▶ THE TASK: For the records below, output each line exactly as it appears, from the first through the line with "At the r²SCAN+rVV10 with HSE06 band edges level, the Cmcm".

▶ EXTRACTED RECORDS:
At the r²SCAN with HSE06 band edges level, CaSi on Ge(111) shows an electron barrier of 0.503 eV and a hole barrier of 0.150 eV.

According to r²SCAN+rVV10 with HSE06 band edges, a Td-MoTe2 contact to single-layer WSSe (S side down) (remark: this method failed a lab check: a barrier's change between two contacts, against spectra) has an electron barrier of 0.717 eV and a hole barrier of 1.21 eV.

At the r²SCAN+rVV10 with HSE06 band edges level, the Cmcm HfGe2(001)/C2/c Nb2O5(100) interface (remark: this method failed a lab check: a barrier's change between two metals on one substrate) shows an electron barrier of 0.211 eV and a hole barrier of 3.90 eV.

According to r²SCAN+rVV10 with HSE06 band edges, the Fm-3m Au(111)/R-3m RbSmSe2(0001) interface (remark: this method failed a lab check: a barrier's change between two metals on one substrate; 4f levels left out) has an electron barrier of 2.48 eV and a hole barrier of 0.0342 eV.

According to r²SCAN+rVV10 with HSE06 band edges, Im-3m Nb(110) on R-3m Ba3P2O8(0001) (remark: this method failed a lab check: a barrier's change between two metals on one substrate) has an electron barrier of 2.85 eV and a hole barrier of 4.21 eV.

According to r²SCAN+rVV10 with HSE06 band edges, the Im-3m Nb(100)/Pca21 HfO2(100) interface (remark: this method failed a lab check: a barrier's change between two metals on one substrate) has an electron barrier of 1.46 eV and a hole barrier of 4.58 eV.

According to r²SCAN+rVV10 with HSE06 band edges, the Fm-3m Al(100)/F-43m BeTe(100) interface, fit 2 (remark: this method failed a lab check: a barrier's change between two metals on one substrate) has an electron barrier of 1.59 eV and a hole barrier of 0.789 eV.

According to r²SCAN+rVV10 with HSE06 band edges, the P42/mnm RuO2(110)/C2/m Lu2Si2O7(010) interface, fit 2 (remark: this method failed a lab check: a barrier's change between two metals on one substrate) has an electron barrier of 5.63 eV and a hole barrier of 1.10 eV.

According to r²SCAN+rVV10 with HSE06 band edges, the Fm-3m Ag(111)/Pbcn CaNb2O6(100) interface (remark: this method failed a lab check: a barrier's change between two metals on one substrate) has an electron barrier of 3.21 eV and a hole barrier of 2.07 eV.

According to r²SCAN+rVV10 with HSE06 band edges, the P63/mmc Ti2AlN(0001)/I-42d ZnSiAs2(110) interface (remark: this method failed a lab check: a barrier's change between two metals on one substrate) has an electron barrier of 0.772 eV and a hole barrier of 0.922 eV.

According to r²SCAN+rVV10 with HSE06 band edges, the Pm-3m Ti3AlN(100)/P-3m1 BaMg2Bi2(0001) interface (remark: this method failed a lab check: a barrier's change between two metals on one substrate) has an electron barrier of 0.203 eV.

At the r²SCAN+rVV10 with HSE06 band edges level, the Pm-3m NiAl(110)/I-42d AgAlTe2(110) interface (remark: this method failed a lab check: a barrier's change between two metals on one substrate) shows an electron barrier of 0.848 eV and a hole barrier of 1.11 eV.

▶ SOLUTION FOR THIS PROBLEM:
At the r²SCAN with HSE06 band edges level, CaSi on Ge(111) shows an electron barrier of 0.503 eV and a hole barrier of 0.150 eV.

According to r²SCAN+rVV10 with HSE06 band edges, a Td-MoTe2 contact to single-layer WSSe (S side down) (remark: this method failed a lab check: a barrier's change between two contacts, against spectra) has an electron barrier of 0.717 eV and a hole barrier of 1.21 eV.

At the r²SCAN+rVV10 with HSE06 band edges level, the Cmcm HfGe2(001)/C2/c Nb2O5(100) interface (remark: this method failed a lab check: a barrier's change between two metals on one substrate) shows an electron barrier of 0.211 eV and a hole barrier of 3.90 eV.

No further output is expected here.